== Exercise brief ==
Go to the line in the entries below that holds "MgZn2 in C2/c, +1.5%" and repeat exactly from there through the line that holds "S3Se3Sn2Ti in R3", inclusive.
### Dataset records ###
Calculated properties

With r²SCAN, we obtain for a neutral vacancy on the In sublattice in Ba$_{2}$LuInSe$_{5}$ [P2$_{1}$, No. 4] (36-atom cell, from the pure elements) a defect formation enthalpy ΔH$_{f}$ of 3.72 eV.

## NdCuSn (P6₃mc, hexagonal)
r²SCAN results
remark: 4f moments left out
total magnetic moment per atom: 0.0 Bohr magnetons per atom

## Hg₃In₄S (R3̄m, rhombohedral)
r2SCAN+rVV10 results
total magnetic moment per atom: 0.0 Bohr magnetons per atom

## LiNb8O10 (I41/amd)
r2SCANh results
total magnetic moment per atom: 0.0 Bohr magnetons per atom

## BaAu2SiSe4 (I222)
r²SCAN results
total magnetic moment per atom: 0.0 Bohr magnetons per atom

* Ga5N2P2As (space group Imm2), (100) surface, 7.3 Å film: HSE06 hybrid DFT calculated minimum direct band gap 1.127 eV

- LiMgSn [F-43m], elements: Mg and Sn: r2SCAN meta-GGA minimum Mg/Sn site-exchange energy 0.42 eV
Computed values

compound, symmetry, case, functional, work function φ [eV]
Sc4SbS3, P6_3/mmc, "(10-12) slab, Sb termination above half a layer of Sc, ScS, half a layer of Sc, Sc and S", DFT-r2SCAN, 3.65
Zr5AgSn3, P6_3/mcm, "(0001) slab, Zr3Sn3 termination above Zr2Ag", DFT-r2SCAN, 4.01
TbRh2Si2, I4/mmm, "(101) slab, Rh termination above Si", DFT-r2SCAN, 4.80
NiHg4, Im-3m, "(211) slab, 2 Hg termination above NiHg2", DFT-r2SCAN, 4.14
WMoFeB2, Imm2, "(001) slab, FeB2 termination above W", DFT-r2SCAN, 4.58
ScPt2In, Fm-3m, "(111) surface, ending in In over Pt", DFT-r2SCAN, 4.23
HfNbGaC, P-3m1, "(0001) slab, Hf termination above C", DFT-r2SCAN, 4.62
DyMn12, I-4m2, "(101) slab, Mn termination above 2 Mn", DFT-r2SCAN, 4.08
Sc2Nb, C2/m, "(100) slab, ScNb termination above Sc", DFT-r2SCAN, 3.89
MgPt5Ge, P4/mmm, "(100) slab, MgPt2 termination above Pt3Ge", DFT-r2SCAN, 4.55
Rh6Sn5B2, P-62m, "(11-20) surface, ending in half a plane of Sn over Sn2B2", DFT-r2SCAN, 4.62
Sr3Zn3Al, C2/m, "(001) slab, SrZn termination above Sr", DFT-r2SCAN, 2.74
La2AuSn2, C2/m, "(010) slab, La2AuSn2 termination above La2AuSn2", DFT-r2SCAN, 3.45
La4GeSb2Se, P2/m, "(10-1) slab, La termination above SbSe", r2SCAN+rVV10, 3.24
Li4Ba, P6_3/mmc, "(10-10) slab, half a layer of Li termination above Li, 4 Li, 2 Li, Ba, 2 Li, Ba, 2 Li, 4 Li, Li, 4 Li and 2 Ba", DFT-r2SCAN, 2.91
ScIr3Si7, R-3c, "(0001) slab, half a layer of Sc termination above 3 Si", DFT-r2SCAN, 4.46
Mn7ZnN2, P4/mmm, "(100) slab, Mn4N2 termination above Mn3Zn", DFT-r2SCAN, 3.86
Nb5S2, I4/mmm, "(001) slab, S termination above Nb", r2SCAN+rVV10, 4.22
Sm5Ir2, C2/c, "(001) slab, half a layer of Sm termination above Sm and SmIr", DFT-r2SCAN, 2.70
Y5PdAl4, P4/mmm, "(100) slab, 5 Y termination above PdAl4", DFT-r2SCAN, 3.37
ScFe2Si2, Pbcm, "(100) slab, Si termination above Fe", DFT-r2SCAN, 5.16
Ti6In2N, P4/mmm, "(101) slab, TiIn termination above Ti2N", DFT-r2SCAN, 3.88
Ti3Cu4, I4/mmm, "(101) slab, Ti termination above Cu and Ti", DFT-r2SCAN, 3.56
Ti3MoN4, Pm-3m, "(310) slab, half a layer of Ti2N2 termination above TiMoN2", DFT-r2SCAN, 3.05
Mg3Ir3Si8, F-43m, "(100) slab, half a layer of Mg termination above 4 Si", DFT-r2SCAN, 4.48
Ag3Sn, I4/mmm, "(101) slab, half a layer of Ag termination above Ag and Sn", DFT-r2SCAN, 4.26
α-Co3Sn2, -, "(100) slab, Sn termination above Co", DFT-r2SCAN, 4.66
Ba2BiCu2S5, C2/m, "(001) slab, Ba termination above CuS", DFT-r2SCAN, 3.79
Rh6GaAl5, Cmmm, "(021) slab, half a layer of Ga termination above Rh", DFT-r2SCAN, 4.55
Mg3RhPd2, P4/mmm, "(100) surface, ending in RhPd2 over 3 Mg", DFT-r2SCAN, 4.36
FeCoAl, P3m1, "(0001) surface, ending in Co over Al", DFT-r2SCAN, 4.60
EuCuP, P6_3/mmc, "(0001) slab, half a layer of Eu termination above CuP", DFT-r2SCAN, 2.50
###
### Dataset records ###
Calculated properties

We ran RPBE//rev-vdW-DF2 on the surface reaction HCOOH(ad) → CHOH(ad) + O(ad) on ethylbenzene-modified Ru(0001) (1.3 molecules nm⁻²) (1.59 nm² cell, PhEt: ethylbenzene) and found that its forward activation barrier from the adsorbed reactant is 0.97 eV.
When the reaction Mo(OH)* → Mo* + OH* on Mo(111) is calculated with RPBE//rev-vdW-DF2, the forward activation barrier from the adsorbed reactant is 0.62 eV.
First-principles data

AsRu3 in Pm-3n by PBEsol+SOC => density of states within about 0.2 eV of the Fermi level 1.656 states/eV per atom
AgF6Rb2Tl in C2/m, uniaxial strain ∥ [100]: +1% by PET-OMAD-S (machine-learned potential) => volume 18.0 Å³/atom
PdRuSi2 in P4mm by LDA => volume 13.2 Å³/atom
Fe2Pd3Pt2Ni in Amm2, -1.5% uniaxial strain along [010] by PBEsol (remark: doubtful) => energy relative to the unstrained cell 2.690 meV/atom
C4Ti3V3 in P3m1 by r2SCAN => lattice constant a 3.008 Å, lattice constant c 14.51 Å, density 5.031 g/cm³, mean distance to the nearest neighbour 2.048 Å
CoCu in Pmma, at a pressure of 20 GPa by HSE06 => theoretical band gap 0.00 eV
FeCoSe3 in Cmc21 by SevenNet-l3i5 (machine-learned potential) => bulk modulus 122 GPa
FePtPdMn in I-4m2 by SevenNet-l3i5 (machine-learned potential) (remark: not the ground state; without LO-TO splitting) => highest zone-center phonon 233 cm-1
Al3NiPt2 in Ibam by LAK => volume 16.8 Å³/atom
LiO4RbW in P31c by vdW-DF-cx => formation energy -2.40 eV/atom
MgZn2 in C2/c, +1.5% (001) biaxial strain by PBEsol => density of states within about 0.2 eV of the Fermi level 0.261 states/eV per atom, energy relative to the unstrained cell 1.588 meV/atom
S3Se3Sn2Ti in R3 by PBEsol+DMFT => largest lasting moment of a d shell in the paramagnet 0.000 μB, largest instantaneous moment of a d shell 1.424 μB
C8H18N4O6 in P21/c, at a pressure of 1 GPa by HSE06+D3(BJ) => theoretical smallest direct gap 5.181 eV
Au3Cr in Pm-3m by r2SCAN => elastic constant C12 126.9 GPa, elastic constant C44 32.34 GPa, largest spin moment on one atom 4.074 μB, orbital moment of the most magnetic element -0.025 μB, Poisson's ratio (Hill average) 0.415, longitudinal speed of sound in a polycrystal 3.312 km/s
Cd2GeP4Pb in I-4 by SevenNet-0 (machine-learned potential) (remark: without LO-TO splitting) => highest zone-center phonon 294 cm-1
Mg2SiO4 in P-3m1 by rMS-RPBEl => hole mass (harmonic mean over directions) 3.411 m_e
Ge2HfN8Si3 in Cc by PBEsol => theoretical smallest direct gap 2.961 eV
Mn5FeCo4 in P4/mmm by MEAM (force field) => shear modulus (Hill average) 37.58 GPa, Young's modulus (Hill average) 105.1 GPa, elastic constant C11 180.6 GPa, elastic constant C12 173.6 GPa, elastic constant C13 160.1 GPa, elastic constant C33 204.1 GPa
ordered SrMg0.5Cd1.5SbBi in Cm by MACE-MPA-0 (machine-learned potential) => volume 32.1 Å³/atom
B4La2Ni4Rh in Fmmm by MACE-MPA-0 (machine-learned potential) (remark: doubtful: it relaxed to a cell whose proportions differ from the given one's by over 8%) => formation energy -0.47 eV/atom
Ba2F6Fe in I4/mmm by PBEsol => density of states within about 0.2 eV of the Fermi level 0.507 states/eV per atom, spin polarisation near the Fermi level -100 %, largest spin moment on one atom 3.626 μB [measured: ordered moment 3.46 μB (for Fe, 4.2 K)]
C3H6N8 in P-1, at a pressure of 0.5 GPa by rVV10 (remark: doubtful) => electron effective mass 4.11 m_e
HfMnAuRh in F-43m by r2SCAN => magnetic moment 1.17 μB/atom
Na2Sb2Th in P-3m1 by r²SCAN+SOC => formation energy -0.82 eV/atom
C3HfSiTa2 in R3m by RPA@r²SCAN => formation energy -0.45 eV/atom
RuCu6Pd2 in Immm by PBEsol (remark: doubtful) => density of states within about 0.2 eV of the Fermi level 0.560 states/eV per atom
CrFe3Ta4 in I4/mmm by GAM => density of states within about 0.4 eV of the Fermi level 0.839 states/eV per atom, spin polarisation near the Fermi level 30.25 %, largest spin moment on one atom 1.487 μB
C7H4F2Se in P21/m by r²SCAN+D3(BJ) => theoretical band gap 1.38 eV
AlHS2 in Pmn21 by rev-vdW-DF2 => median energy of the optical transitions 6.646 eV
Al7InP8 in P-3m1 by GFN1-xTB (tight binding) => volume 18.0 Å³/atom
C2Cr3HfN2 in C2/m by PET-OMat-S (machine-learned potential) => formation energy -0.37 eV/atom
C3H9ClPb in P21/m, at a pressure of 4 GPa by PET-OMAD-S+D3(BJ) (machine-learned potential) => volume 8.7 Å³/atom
###
== Answer for this exercise ==
MgZn2 in C2/c, +1.5% (001) biaxial strain by PBEsol => density of states within about 0.2 eV of the Fermi level 0.261 states/eV per atom, energy relative to the unstrained cell 1.588 meV/atom
S3Se3Sn2Ti in R3 by PBEsol+DMFT => largest lasting moment of a d shell in the paramagnet 0.000 μB, largest instantaneous moment of a d shell 1.424 μB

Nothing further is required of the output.